(Activity) Wherever the word "plane" occurs in the lines below, copy the whole line.

[Stored items]
Rough figures, taken from calculations and perturbed at random.

For Te_As at the In0.5Al0.5As/In0.5Ga0.5As(001) interface (1.44×10¹⁴ per cm²), the approximate r2SCAN meta-GGA solute energy measured from the principal interface site (substitutional for As, third In0.5Ga0.5As atomic plane) is about -0.01 eV.
[approximate HSE06 hybrid DFT] The energy change on moving the impurity from the main interface site to a substitutional site in the germanium interior for GaAs on Ge(001) with Sb incorporated on Ge sites at the interface (1.55×10¹⁴ per cm²) is about 0.03 eV.
Here the solute energy measured from the principal interface site (substitutional for Ga, third GaAs atomic plane) for Al- or Ga-site Zn at the Al0.25Ga0.75As-on-GaAs(001) interface (1.56×10¹⁴ per cm²) is given by approximate HSE06 hybrid DFT as about 0.0 eV.
Method: approximate r2SCAN meta-GGA; property: interstitial energy in the GaN interior with respect to the main interface site; structure: H as an interstitial at the interface of In0.25Ga0.75N on GaN(0001) (2.85×10¹⁴ per cm²); value: about 0.58 eV.
Note that the approximate r2SCAN meta-GGA energy change on moving the impurity from the main interface site to a substitutional site in the first germanium atomic layer for tin substituted for germanium or silicon at the interface of Ge grown on Si(001) (1.69×10¹⁴ per cm²) is 0.1 eV.
The approximate HSE06 hybrid DFT data give the energy for In-site substitution in the In0.5Al0.5As interior with respect to the main interfacial site for Sn_Al, Sn_Ga or Sn_In at the In0.5Al0.5As/In0.5Ga0.5As(001) interface (1.44×10¹⁴ per cm²) as 0.05 eV.
With the approximate r2SCAN meta-GGA functional, the impurity energy with respect to the principal interfacial site for Ge-site substitution in the fourth atomic plane of germanium for GaAs on Ge(110) with Mg incorporated on Ge sites at the interface (1.46×10¹⁴ per cm²) works out to about 0.37 eV.
Note on Se in place of Ge or Si at the interface of Si0.5Ge0.5 on Si(110) (1.19×10¹⁴ per cm²) (remark: the alloy is an ordered stand-in): energy for Ge-site substitution in the Si0.5Ge0.5 interior with respect to the main interfacial site with approximate HSE06 hybrid DFT is about -0.01 eV.
Applied to As substituting for Ge or Si at the Si/Si0.75Ge0.25(001) interface (1.66×10¹⁴ per cm²) (remark: the alloy is an ordered stand-in), approximate r2SCAN meta-GGA gives the energy change on moving the impurity from the main interface site to a substitutional site in the first silicon atomic layer as -0.01 eV.
This section concerns Al- or Ga-site Mn at the Al0.5Ga0.5As-on-GaAs(001) interface (1.56×10¹⁴ per cm²), whose energy for Ga-site substitution in the Al0.5Ga0.5As interior with respect to the main interfacial site in approximate HSE06 hybrid DFT is 0.04 eV.
With approximate r2SCAN meta-GGA, the energy change on moving the impurity from the main interface site to a substitutional site in the first silicon atomic layer for B in place of Ge or Si at the interface of Si0.75Ge0.25 on Si(001) (1.69×10¹⁴ per cm²) (remark: the alloy is an ordered stand-in) is 0.02 eV.
The table lists the approximate r2SCAN meta-GGA energy of an interstitial in bulk Ge relative to the main interface site for Cl_i at the Ge/Si(001) heterointerface (1.69×10¹⁴ per cm²) (remark: another sort of site lies lower) as about 0.9 eV.
Approximate r2SCAN meta-GGA | Se in place of Ge at the interface of GaAs on Ge(001) (1.55×10¹⁴ per cm²) | energy at the substitutional site in the third Ge atomic layer relative to the main interface site | 0.3 eV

(Solution to this problem)
For Te_As at the In0.5Al0.5As/In0.5Ga0.5As(001) interface (1.44×10¹⁴ per cm²), the approximate r2SCAN meta-GGA solute energy measured from the principal interface site (substitutional for As, third In0.5Ga0.5As atomic plane) is about -0.01 eV.
Here the solute energy measured from the principal interface site (substitutional for Ga, third GaAs atomic plane) for Al- or Ga-site Zn at the Al0.25Ga0.75As-on-GaAs(001) interface (1.56×10¹⁴ per cm²) is given by approximate HSE06 hybrid DFT as about 0.0 eV.
With the approximate r2SCAN meta-GGA functional, the impurity energy with respect to the principal interfacial site for Ge-site substitution in the fourth atomic plane of germanium for GaAs on Ge(110) with Mg incorporated on Ge sites at the interface (1.46×10¹⁴ per cm²) works out to about 0.37 eV.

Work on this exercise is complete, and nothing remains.